* Exercise description:
Set the data down again, word for word, as it appears below.

* Given information:
r2SCAN predicts that Ag₂AlF₆(011) in P2₁/c (F termination above AgF, F and AgF₂) has a moment within spheres of topmost atoms (Ag) of 0.26 μB.
HSE06 gives Cl on C's site next to interstitial F in 4H-SiC in P63mc a net spin moment (charge +2) of 0 μB, a net spin moment (charge +1) of 1 μB, a net spin moment (charge 0) of 0 μB and a net spin moment (charge -1) of 1 μB.
HSE06 predicts that O(F) in TmMoO₄F in C2/m (remark: further charges may be stable; 4f levels left out) has a transition level above valence band (0/-1) of 3.00 eV and a transition level below conduction band (0/-1) of 2.22 eV.
r2SCAN predicts that the (001) surface of Sr2RhIrO6 in C2/m (ending in half a plane of SrO over O and Rh) has a work function of 2.99 eV.
r2SCAN predicts that neutral V(Y) in yttrium dodecaboride (YB₁₂) in Fm3̄m (yttrium chemical potential at its upper limit) has a defect formation energy of 6.24 eV.
r2SCAN+rVV10 with HSE06 band edges gives V(Au) in silver tetrachloroaurate (AgAuCl₄) in C2/c (remark: further charges may be stable) a unpaired electrons (charge +1) of 0.00, a unpaired electrons (charge 0) of 1 and a unpaired electrons (charge -1) of 2.
r2SCAN with HSE06 band edges predicts that Hᵢ in CaB₂C₂ in I4/mcm has a transition level above valence band (+1/0) of 0.97 eV and a transition level below conduction band (+1/0) of 0.03 eV.
DD-RSH-CAM predicts that interstitial Ba in BaTeS3 in Pnma (remark: further charges may be stable) has a transition level above valence band (+2/0) of 1.80 eV and a transition level below conduction band (+2/0) of 1.33 eV.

* Written response:
r2SCAN predicts that Ag₂AlF₆(011) in P2₁/c (F termination above AgF, F and AgF₂) has a moment within spheres of topmost atoms (Ag) of 0.26 μB.
HSE06 gives Cl on C's site next to interstitial F in 4H-SiC in P63mc a net spin moment (charge +2) of 0 μB, a net spin moment (charge +1) of 1 μB, a net spin moment (charge 0) of 0 μB and a net spin moment (charge -1) of 1 μB.
HSE06 predicts that O(F) in TmMoO₄F in C2/m (remark: further charges may be stable; 4f levels left out) has a transition level above valence band (0/-1) of 3.00 eV and a transition level below conduction band (0/-1) of 2.22 eV.
r2SCAN predicts that the (001) surface of Sr2RhIrO6 in C2/m (ending in half a plane of SrO over O and Rh) has a work function of 2.99 eV.
r2SCAN predicts that neutral V(Y) in yttrium dodecaboride (YB₁₂) in Fm3̄m (yttrium chemical potential at its upper limit) has a defect formation energy of 6.24 eV.
r2SCAN+rVV10 with HSE06 band edges gives V(Au) in silver tetrachloroaurate (AgAuCl₄) in C2/c (remark: further charges may be stable) a unpaired electrons (charge +1) of 0.00, a unpaired electrons (charge 0) of 1 and a unpaired electrons (charge -1) of 2.
r2SCAN with HSE06 band edges predicts that Hᵢ in CaB₂C₂ in I4/mcm has a transition level above valence band (+1/0) of 0.97 eV and a transition level below conduction band (+1/0) of 0.03 eV.
DD-RSH-CAM predicts that interstitial Ba in BaTeS3 in Pnma (remark: further charges may be stable) has a transition level above valence band (+2/0) of 1.80 eV and a transition level below conduction band (+2/0) of 1.33 eV.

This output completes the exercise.